**What you should do:** Your task is to copy the stretch of lines in the records below that begins with the line containing "tetragonal Y-Ir-Bi compound" and ends with the line containing "Within ML-r²SCAN, LaCo6Mg6", exactly as written, with nothing added.

**Saved data entries:**
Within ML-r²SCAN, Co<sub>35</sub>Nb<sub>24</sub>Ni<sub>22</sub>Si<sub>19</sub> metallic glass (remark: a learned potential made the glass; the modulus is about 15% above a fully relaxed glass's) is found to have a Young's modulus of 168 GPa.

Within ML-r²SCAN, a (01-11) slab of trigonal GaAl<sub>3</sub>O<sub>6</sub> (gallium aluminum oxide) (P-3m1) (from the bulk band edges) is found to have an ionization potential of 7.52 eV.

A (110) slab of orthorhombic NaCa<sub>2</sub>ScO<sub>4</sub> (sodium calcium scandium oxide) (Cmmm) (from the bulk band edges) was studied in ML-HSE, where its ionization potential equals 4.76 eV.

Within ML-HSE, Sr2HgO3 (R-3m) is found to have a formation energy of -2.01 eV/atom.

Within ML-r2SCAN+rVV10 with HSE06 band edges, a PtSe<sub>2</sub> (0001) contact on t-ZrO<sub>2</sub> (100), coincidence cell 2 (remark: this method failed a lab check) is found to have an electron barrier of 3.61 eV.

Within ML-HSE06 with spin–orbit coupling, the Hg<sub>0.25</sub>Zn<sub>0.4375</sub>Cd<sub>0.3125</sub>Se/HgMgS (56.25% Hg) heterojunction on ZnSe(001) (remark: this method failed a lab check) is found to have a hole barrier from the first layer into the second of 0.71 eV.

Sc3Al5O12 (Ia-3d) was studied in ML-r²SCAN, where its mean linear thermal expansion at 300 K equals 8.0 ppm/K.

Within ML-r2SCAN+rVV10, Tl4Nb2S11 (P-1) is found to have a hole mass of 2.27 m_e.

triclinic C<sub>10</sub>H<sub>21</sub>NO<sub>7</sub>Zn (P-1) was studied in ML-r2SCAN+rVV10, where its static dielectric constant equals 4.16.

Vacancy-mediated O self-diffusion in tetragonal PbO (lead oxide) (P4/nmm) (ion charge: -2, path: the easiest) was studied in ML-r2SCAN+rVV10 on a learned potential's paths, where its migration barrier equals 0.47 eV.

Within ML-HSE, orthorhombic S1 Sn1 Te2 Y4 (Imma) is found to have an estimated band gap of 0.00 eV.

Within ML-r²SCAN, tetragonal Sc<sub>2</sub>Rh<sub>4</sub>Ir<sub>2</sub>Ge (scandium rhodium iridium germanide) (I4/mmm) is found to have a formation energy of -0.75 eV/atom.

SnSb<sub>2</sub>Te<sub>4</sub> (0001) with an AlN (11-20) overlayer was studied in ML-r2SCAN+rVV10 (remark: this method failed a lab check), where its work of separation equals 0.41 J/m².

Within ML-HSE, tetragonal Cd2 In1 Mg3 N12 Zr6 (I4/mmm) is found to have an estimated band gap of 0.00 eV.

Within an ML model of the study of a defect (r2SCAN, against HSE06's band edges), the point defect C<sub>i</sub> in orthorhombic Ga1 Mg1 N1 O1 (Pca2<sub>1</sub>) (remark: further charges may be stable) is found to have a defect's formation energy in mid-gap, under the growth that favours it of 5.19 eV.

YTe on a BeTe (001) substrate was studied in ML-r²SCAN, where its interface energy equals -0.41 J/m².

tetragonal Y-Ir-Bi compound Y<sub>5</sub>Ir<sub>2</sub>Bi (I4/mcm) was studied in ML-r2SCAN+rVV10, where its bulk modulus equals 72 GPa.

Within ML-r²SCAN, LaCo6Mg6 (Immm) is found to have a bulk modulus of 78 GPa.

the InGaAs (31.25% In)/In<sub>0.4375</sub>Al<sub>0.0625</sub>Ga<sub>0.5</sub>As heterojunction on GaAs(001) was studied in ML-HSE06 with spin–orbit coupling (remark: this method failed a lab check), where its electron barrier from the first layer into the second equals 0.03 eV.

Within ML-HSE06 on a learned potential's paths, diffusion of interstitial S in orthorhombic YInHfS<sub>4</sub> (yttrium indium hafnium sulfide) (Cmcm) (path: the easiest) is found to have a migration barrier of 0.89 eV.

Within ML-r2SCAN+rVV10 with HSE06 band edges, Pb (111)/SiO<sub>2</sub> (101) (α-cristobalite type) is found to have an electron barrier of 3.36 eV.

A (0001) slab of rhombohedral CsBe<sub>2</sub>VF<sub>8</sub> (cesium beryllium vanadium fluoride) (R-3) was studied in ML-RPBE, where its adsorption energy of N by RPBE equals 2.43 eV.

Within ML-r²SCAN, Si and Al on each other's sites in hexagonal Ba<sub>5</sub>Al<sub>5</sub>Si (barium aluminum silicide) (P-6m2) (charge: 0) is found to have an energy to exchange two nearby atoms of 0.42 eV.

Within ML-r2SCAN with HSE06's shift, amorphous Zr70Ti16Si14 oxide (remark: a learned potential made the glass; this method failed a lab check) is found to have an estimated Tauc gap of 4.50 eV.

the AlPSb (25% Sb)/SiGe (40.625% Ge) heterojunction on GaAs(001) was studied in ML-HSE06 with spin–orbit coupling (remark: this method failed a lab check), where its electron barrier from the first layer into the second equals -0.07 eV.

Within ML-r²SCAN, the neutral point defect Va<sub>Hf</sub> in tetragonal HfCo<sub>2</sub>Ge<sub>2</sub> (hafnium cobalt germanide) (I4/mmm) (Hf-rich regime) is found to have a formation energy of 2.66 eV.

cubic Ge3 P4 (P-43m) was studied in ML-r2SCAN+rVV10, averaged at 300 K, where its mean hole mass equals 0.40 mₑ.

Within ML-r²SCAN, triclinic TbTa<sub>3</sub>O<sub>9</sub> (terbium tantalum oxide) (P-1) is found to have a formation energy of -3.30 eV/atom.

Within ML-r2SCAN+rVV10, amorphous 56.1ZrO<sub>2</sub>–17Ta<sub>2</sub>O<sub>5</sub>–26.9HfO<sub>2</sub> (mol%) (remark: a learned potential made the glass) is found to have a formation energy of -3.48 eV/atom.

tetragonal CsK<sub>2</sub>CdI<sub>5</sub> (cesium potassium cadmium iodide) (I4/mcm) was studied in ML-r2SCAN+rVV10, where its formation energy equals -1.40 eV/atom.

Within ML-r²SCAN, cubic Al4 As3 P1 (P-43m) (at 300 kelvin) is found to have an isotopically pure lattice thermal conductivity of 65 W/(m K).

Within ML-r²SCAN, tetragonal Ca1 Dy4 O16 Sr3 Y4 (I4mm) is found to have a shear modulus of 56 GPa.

--

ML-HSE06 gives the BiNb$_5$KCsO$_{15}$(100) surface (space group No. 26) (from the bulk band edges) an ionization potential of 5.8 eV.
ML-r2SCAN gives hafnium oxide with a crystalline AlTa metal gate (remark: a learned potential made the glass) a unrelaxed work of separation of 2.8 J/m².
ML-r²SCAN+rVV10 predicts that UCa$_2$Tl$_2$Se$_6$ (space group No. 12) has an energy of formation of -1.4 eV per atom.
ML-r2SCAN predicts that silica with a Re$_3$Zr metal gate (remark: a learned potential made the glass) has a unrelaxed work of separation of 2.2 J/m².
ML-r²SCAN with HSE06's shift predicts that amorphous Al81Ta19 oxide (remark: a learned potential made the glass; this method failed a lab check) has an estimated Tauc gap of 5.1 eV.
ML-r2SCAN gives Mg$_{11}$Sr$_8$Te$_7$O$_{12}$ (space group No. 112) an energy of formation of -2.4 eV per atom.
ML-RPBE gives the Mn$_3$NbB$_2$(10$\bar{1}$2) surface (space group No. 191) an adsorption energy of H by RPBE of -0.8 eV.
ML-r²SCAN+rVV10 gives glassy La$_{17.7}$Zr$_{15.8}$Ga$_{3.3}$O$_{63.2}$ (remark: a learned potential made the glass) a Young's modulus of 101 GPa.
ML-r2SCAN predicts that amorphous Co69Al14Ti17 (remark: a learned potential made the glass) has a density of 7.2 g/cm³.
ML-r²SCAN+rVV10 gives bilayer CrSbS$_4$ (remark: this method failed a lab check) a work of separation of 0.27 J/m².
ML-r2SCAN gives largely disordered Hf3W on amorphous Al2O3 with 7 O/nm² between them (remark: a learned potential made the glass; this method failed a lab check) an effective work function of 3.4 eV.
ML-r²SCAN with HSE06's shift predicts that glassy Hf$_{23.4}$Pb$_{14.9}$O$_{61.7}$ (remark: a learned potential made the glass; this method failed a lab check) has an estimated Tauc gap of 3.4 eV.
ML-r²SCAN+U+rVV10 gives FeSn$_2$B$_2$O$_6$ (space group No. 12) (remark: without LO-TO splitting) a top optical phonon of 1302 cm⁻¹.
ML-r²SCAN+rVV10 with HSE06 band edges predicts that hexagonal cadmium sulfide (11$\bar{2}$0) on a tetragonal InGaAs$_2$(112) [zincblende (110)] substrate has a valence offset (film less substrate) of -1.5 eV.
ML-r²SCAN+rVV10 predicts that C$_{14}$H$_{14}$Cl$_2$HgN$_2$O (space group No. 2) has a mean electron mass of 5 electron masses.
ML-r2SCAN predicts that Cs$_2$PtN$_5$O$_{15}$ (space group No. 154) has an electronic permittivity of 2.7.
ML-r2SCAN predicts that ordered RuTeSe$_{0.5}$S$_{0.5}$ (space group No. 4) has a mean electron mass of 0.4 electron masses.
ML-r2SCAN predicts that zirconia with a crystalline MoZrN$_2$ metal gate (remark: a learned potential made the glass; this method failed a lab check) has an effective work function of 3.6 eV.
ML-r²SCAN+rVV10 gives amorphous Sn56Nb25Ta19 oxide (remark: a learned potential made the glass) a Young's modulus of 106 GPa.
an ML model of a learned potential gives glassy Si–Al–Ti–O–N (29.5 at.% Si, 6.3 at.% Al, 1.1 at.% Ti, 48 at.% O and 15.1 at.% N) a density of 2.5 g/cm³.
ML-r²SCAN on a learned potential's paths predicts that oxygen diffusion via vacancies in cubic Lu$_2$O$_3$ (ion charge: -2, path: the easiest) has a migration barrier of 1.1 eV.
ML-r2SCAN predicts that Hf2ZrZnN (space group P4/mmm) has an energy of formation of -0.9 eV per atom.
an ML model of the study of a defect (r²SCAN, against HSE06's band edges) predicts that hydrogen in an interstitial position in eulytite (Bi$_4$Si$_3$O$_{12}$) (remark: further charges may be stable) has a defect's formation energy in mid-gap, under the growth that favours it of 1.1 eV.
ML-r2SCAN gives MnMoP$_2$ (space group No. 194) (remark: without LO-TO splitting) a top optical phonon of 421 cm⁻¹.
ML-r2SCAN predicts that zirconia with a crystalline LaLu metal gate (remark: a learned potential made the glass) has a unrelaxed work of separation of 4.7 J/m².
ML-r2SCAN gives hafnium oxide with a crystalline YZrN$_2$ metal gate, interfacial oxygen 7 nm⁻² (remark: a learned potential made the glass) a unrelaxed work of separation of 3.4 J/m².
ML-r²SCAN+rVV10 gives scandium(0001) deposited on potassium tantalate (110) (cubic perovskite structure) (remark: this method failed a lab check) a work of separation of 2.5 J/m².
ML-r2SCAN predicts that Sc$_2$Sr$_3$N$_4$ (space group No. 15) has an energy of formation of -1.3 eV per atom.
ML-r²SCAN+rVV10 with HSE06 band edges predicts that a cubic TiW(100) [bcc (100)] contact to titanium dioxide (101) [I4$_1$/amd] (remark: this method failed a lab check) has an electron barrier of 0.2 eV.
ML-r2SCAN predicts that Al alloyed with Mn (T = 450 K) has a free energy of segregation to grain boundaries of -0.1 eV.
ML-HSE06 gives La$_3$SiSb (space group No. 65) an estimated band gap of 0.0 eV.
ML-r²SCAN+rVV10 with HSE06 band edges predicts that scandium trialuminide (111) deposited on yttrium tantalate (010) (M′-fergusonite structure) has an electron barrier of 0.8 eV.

**Solution for this exercise:**
tetragonal Y-Ir-Bi compound Y<sub>5</sub>Ir<sub>2</sub>Bi (I4/mcm) was studied in ML-r2SCAN+rVV10, where its bulk modulus equals 72 GPa.

Within ML-r²SCAN, LaCo6Mg6 (Immm) is found to have a bulk modulus of 78 GPa.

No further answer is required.